_Exercise directions_
What you return should be the lines from the first line of the records below through the line holding "IrPtSi$_2$Sr in No.", unchanged.
[Input for this task]
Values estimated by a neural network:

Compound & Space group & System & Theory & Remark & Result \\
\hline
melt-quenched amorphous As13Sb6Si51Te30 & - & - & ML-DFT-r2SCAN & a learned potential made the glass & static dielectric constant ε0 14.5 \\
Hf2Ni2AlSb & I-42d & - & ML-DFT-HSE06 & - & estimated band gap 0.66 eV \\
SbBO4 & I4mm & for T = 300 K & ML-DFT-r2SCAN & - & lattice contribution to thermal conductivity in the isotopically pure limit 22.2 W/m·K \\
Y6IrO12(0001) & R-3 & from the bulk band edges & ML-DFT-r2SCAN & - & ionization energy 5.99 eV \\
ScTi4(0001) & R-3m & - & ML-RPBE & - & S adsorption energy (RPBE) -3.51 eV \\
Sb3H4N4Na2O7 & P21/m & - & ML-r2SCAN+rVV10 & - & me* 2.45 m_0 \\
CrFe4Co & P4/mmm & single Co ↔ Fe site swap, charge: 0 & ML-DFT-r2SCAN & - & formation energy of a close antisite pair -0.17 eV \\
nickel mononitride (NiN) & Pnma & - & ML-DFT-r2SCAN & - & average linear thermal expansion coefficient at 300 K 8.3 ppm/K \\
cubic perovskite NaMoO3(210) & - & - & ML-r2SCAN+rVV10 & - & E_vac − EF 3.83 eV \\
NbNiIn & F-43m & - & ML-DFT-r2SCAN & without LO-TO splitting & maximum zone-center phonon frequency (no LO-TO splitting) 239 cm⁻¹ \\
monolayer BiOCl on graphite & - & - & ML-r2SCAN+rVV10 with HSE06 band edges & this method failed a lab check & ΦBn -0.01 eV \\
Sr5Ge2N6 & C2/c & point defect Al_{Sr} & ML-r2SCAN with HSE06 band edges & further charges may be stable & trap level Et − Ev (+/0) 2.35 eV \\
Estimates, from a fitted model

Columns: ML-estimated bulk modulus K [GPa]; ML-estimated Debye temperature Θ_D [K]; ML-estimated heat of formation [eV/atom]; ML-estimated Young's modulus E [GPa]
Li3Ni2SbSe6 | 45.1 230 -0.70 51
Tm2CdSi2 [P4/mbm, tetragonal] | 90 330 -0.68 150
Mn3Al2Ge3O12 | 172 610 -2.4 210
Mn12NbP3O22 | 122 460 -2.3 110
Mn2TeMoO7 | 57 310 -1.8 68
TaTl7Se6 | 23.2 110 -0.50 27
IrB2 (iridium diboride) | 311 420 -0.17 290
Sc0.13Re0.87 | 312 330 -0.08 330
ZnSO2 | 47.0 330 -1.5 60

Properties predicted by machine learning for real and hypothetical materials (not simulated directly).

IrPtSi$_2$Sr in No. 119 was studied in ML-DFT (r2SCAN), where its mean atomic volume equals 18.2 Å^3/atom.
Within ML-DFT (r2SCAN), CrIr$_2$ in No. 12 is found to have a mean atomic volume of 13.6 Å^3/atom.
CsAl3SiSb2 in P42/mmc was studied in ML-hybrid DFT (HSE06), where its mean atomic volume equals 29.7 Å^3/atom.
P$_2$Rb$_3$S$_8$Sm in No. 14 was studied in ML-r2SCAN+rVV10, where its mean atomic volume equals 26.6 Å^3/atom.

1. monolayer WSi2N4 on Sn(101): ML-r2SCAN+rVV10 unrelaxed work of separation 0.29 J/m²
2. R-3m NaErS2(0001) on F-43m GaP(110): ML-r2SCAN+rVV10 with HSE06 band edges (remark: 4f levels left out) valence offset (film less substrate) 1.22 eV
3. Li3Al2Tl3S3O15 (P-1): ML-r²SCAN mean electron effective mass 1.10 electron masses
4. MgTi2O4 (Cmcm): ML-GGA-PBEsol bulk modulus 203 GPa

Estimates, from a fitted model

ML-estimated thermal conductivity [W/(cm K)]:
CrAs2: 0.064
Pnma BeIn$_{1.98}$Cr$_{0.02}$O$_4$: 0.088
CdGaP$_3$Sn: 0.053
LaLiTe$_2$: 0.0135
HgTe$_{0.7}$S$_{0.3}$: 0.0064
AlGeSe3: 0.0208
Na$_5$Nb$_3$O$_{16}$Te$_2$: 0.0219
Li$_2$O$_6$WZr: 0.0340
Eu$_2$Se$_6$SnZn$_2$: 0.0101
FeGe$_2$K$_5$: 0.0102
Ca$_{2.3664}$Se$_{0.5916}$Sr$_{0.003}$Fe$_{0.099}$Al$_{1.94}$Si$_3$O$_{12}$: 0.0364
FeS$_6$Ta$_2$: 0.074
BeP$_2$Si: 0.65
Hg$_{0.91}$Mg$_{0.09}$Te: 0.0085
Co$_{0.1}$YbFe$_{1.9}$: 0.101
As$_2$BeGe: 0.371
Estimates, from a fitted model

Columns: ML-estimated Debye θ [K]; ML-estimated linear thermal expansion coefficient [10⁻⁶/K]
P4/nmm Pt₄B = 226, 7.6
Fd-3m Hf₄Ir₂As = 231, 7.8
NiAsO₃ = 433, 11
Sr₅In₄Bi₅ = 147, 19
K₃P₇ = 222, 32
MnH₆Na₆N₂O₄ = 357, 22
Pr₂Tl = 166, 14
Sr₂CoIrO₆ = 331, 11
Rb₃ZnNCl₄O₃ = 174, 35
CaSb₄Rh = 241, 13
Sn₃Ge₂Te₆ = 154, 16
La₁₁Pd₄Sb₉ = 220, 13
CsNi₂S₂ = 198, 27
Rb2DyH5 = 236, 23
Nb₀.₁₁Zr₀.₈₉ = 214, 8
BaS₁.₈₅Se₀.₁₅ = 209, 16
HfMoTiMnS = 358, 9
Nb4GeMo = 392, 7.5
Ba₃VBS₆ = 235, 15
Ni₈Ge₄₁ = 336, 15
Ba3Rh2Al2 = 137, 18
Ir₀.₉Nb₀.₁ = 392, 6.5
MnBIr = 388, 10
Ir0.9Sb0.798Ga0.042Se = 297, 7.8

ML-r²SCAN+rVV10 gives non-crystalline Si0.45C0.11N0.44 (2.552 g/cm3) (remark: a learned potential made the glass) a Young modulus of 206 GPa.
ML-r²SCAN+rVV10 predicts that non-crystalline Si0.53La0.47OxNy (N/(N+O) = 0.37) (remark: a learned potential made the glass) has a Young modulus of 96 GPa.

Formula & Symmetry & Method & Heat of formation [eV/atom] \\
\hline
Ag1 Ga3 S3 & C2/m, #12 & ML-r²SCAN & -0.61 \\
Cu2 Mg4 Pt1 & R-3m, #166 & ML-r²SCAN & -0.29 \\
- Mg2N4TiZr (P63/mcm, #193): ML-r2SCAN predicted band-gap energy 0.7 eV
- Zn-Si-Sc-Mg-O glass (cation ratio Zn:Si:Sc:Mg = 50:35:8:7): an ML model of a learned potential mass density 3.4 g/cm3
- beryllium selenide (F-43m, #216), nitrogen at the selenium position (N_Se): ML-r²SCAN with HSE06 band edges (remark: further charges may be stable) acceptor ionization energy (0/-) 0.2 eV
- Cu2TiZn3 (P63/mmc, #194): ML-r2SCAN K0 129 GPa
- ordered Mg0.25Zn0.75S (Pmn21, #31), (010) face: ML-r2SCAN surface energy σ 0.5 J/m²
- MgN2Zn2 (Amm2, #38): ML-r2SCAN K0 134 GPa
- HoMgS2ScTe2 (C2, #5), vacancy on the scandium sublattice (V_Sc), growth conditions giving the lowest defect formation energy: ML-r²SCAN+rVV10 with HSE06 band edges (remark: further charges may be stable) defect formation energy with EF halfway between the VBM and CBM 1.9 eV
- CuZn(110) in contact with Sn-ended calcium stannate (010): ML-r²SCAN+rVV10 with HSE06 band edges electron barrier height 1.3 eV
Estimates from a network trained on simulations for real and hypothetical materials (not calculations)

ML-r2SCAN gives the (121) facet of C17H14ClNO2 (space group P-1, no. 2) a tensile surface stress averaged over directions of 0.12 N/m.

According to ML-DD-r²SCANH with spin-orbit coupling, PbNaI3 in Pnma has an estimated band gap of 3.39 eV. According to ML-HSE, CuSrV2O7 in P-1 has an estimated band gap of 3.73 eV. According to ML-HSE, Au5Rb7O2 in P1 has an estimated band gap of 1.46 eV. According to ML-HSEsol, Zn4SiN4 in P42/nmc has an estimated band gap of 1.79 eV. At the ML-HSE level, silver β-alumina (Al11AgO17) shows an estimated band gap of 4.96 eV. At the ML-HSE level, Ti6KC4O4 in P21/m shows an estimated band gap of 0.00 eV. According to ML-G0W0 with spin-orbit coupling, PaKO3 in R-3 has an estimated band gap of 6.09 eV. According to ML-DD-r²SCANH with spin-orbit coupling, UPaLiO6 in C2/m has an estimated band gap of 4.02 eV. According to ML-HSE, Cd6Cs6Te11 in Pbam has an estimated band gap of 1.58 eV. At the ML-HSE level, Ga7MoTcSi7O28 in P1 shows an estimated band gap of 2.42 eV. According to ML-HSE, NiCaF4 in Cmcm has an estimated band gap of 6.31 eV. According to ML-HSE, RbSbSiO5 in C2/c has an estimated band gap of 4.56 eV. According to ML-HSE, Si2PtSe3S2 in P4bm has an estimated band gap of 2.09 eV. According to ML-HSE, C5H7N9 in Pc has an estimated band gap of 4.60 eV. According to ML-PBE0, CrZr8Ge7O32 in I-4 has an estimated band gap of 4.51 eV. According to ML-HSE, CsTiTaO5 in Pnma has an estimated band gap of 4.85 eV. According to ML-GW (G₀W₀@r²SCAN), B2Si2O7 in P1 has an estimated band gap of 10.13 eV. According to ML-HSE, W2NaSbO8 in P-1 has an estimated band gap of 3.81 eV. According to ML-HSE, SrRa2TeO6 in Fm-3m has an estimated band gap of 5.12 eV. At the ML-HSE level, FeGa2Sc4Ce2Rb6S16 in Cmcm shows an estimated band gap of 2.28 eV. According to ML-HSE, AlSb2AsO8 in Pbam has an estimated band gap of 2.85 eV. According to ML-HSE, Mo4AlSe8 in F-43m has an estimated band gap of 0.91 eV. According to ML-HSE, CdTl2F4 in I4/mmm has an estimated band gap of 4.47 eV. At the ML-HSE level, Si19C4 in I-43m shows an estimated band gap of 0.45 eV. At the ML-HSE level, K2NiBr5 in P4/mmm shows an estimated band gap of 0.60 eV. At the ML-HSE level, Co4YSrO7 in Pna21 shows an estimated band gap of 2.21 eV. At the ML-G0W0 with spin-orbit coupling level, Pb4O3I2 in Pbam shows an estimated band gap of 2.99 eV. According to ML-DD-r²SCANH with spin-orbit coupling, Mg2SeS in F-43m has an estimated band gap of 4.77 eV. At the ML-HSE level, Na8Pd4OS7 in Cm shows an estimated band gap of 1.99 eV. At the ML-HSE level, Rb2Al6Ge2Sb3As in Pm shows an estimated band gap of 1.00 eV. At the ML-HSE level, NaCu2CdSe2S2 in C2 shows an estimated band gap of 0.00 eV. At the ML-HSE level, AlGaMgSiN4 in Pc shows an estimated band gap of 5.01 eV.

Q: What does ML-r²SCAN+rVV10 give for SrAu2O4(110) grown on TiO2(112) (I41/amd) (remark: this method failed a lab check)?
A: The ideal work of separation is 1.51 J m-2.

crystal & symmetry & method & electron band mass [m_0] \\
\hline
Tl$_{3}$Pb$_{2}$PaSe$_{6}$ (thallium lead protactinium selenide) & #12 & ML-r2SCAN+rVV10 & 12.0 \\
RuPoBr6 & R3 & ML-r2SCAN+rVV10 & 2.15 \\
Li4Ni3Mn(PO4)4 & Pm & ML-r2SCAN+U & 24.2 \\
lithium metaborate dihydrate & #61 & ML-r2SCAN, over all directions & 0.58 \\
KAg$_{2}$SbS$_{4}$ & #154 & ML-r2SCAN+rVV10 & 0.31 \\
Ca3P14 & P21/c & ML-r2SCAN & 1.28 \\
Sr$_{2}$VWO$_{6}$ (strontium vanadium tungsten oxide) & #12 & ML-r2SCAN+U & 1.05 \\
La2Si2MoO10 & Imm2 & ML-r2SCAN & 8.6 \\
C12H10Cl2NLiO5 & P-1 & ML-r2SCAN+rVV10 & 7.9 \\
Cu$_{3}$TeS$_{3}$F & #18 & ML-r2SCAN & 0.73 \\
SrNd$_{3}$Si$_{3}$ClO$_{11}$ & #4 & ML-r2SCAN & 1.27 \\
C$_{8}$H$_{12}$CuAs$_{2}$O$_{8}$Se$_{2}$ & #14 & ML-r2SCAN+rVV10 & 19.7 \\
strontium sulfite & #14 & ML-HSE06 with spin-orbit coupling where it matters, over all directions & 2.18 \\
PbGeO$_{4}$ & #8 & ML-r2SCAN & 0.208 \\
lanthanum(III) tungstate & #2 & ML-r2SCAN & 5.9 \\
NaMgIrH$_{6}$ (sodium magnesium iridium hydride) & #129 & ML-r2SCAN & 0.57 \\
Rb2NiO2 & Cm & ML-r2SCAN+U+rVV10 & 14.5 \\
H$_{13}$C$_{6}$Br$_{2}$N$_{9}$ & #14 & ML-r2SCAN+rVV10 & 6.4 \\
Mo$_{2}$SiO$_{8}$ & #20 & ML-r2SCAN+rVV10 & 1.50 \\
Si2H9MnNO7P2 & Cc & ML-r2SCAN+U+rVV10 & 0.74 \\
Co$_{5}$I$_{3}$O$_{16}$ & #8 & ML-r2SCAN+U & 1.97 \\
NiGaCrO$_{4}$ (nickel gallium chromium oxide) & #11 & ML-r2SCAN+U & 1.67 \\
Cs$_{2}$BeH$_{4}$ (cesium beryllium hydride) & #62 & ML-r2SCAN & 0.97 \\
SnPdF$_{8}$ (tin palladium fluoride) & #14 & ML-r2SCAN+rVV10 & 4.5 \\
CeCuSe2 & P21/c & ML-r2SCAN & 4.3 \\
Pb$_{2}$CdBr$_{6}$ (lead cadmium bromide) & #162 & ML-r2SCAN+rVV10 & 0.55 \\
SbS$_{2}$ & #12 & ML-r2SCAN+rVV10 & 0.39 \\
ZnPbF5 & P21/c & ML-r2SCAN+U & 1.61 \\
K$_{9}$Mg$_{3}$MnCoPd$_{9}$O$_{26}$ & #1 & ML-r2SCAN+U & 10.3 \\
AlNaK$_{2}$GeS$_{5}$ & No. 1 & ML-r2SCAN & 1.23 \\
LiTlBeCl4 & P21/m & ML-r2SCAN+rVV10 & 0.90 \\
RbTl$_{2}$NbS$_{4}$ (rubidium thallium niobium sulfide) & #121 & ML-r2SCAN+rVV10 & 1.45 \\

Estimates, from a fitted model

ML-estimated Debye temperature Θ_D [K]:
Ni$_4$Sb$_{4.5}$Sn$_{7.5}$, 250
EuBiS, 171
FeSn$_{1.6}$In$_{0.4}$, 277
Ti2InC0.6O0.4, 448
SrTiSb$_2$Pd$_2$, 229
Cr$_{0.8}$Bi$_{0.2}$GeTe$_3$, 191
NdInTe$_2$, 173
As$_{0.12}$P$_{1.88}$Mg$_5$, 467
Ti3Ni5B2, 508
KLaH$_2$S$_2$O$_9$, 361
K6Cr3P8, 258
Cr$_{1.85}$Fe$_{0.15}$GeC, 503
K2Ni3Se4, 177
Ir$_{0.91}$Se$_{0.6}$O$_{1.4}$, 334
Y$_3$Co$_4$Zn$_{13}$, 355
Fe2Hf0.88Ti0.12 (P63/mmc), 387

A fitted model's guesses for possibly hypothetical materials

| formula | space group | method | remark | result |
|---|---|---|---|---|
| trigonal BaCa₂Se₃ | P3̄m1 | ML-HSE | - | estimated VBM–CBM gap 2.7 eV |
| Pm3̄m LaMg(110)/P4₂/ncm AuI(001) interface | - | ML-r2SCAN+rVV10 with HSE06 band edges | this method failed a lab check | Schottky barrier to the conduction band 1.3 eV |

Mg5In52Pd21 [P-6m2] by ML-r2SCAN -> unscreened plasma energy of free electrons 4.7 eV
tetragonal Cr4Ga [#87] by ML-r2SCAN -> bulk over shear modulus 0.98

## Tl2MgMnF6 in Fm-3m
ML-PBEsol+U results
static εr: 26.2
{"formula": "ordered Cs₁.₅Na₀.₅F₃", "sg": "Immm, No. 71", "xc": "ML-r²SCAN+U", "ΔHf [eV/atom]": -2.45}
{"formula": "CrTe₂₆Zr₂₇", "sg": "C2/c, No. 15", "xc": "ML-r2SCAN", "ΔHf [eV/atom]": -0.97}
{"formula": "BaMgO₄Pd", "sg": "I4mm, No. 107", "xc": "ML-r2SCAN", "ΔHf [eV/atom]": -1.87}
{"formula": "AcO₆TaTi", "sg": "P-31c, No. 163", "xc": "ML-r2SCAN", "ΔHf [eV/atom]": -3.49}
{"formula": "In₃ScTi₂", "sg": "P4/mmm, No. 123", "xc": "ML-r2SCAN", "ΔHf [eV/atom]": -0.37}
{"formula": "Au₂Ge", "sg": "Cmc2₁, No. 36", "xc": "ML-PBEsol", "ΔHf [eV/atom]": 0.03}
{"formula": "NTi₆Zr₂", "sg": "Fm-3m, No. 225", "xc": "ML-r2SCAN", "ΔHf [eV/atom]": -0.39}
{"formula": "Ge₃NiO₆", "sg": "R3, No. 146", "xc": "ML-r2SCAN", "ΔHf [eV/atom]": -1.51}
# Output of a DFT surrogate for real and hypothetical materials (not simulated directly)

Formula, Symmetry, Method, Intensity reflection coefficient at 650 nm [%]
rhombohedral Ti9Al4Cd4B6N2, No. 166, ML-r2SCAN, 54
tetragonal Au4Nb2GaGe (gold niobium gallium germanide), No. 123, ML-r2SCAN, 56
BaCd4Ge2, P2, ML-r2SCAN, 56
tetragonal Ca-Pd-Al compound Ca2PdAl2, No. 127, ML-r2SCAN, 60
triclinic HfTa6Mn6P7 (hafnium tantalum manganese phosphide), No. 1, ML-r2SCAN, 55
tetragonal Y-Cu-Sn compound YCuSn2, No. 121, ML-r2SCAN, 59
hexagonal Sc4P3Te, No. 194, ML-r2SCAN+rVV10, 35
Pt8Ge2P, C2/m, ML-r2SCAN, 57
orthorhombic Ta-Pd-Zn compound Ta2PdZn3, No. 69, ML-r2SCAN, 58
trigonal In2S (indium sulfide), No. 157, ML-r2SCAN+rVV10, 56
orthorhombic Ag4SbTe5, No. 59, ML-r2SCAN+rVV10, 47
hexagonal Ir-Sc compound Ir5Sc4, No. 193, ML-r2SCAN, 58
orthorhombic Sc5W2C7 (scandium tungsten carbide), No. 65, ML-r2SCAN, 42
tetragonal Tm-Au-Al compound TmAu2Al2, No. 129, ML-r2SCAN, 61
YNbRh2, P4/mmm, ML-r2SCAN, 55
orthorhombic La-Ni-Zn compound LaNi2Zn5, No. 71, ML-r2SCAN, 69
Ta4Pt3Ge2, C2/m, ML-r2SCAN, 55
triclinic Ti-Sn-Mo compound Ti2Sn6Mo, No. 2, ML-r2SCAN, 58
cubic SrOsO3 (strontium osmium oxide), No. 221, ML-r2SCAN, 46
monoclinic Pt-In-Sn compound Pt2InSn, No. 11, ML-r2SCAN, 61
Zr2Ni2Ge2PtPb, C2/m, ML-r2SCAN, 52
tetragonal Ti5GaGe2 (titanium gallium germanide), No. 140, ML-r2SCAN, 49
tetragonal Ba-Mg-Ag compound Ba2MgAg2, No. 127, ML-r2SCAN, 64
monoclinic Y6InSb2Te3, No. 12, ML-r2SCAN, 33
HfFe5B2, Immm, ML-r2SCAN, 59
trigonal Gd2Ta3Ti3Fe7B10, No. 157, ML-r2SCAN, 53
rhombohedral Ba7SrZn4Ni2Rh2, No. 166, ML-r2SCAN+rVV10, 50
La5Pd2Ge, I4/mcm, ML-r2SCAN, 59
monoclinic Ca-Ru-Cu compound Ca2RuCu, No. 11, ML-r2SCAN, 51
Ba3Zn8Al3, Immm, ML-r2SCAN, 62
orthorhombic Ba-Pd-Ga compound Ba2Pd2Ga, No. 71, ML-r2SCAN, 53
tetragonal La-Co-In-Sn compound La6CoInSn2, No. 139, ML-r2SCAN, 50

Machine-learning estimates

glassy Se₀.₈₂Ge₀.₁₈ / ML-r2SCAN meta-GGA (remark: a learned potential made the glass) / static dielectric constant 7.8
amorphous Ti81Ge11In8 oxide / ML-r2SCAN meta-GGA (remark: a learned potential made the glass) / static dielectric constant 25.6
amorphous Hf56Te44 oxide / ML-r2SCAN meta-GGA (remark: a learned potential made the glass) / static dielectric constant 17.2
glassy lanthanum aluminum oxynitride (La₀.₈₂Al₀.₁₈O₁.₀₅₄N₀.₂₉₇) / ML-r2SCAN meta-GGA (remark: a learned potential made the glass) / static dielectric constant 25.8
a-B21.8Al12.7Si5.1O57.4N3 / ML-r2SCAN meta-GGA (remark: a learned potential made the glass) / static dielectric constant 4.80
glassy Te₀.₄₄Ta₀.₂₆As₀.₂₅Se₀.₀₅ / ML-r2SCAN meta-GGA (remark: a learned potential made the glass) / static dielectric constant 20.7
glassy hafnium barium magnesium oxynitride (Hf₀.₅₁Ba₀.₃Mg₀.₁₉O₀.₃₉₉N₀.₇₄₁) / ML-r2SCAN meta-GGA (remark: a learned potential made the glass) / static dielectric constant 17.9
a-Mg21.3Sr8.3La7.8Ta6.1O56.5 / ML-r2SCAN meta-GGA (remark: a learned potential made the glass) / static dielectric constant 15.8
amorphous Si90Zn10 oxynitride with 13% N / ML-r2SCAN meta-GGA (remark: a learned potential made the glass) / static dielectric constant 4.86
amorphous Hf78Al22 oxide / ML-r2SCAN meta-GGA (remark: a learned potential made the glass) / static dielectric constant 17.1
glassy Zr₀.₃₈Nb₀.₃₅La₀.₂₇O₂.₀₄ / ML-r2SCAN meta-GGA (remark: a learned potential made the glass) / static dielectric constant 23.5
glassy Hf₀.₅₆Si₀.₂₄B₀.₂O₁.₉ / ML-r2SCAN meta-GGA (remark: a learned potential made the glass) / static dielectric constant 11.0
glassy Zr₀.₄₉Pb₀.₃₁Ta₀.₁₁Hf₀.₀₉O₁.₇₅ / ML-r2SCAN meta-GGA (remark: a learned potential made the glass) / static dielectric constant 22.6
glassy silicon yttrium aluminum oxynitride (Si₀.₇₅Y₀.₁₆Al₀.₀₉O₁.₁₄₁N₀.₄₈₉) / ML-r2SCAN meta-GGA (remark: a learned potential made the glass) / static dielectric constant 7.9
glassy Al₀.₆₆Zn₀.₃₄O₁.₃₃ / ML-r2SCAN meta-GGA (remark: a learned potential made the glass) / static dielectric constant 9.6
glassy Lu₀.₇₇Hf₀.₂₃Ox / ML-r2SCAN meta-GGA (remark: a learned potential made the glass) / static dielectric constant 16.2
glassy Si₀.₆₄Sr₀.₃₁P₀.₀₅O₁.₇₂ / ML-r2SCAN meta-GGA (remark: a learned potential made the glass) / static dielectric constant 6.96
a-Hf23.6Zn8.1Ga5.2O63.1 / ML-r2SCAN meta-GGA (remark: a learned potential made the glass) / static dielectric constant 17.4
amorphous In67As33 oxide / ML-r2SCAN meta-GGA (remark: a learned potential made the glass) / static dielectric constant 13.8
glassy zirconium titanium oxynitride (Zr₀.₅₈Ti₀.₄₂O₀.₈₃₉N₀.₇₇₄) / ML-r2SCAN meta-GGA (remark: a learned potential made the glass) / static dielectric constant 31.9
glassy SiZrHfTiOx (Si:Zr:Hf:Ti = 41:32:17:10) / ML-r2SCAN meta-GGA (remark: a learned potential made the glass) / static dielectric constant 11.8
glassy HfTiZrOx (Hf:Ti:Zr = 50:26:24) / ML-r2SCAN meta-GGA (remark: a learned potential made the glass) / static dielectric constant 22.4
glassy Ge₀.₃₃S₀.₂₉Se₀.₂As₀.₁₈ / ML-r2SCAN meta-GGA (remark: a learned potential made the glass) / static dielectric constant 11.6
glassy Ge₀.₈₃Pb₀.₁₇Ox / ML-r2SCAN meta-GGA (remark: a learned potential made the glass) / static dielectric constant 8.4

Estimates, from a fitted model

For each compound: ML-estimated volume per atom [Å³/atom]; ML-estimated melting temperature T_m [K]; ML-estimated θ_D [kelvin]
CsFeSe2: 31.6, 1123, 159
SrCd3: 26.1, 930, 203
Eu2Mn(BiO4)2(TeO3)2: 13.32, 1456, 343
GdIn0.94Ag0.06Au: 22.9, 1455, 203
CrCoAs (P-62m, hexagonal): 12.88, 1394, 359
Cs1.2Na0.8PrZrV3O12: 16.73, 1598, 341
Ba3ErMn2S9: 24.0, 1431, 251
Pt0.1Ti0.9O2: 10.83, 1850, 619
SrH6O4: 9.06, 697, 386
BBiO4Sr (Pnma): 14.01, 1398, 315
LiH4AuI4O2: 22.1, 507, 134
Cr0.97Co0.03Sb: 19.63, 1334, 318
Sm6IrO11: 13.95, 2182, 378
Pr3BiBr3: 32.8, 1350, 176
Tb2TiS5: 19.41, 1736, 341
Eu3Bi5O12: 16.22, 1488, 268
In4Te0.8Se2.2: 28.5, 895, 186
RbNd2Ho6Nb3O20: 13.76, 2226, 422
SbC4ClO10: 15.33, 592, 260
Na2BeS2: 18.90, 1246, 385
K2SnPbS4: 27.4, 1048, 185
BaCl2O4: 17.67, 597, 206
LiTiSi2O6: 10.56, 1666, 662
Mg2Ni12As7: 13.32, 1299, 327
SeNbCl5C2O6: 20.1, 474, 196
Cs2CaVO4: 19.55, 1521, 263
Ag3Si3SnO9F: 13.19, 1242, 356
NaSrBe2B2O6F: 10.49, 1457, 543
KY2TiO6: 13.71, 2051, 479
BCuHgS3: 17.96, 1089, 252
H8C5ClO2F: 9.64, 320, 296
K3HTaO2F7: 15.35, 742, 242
[/Input for this task]
_Task response_
Values estimated by a neural network:

Compound & Space group & System & Theory & Remark & Result \\
\hline
melt-quenched amorphous As13Sb6Si51Te30 & - & - & ML-DFT-r2SCAN & a learned potential made the glass & static dielectric constant ε0 14.5 \\
Hf2Ni2AlSb & I-42d & - & ML-DFT-HSE06 & - & estimated band gap 0.66 eV \\
SbBO4 & I4mm & for T = 300 K & ML-DFT-r2SCAN & - & lattice contribution to thermal conductivity in the isotopically pure limit 22.2 W/m·K \\
Y6IrO12(0001) & R-3 & from the bulk band edges & ML-DFT-r2SCAN & - & ionization energy 5.99 eV \\
ScTi4(0001) & R-3m & - & ML-RPBE & - & S adsorption energy (RPBE) -3.51 eV \\
Sb3H4N4Na2O7 & P21/m & - & ML-r2SCAN+rVV10 & - & me* 2.45 m_0 \\
CrFe4Co & P4/mmm & single Co ↔ Fe site swap, charge: 0 & ML-DFT-r2SCAN & - & formation energy of a close antisite pair -0.17 eV \\
nickel mononitride (NiN) & Pnma & - & ML-DFT-r2SCAN & - & average linear thermal expansion coefficient at 300 K 8.3 ppm/K \\
cubic perovskite NaMoO3(210) & - & - & ML-r2SCAN+rVV10 & - & E_vac − EF 3.83 eV \\
NbNiIn & F-43m & - & ML-DFT-r2SCAN & without LO-TO splitting & maximum zone-center phonon frequency (no LO-TO splitting) 239 cm⁻¹ \\
monolayer BiOCl on graphite & - & - & ML-r2SCAN+rVV10 with HSE06 band edges & this method failed a lab check & ΦBn -0.01 eV \\
Sr5Ge2N6 & C2/c & point defect Al_{Sr} & ML-r2SCAN with HSE06 band edges & further charges may be stable & trap level Et − Ev (+/0) 2.35 eV \\
Estimates, from a fitted model

Columns: ML-estimated bulk modulus K [GPa]; ML-estimated Debye temperature Θ_D [K]; ML-estimated heat of formation [eV/atom]; ML-estimated Young's modulus E [GPa]
Li3Ni2SbSe6 | 45.1 230 -0.70 51
Tm2CdSi2 [P4/mbm, tetragonal] | 90 330 -0.68 150
Mn3Al2Ge3O12 | 172 610 -2.4 210
Mn12NbP3O22 | 122 460 -2.3 110
Mn2TeMoO7 | 57 310 -1.8 68
TaTl7Se6 | 23.2 110 -0.50 27
IrB2 (iridium diboride) | 311 420 -0.17 290
Sc0.13Re0.87 | 312 330 -0.08 330
ZnSO2 | 47.0 330 -1.5 60

Properties predicted by machine learning for real and hypothetical materials (not simulated directly).

IrPtSi$_2$Sr in No. 119 was studied in ML-DFT (r2SCAN), where its mean atomic volume equals 18.2 Å^3/atom.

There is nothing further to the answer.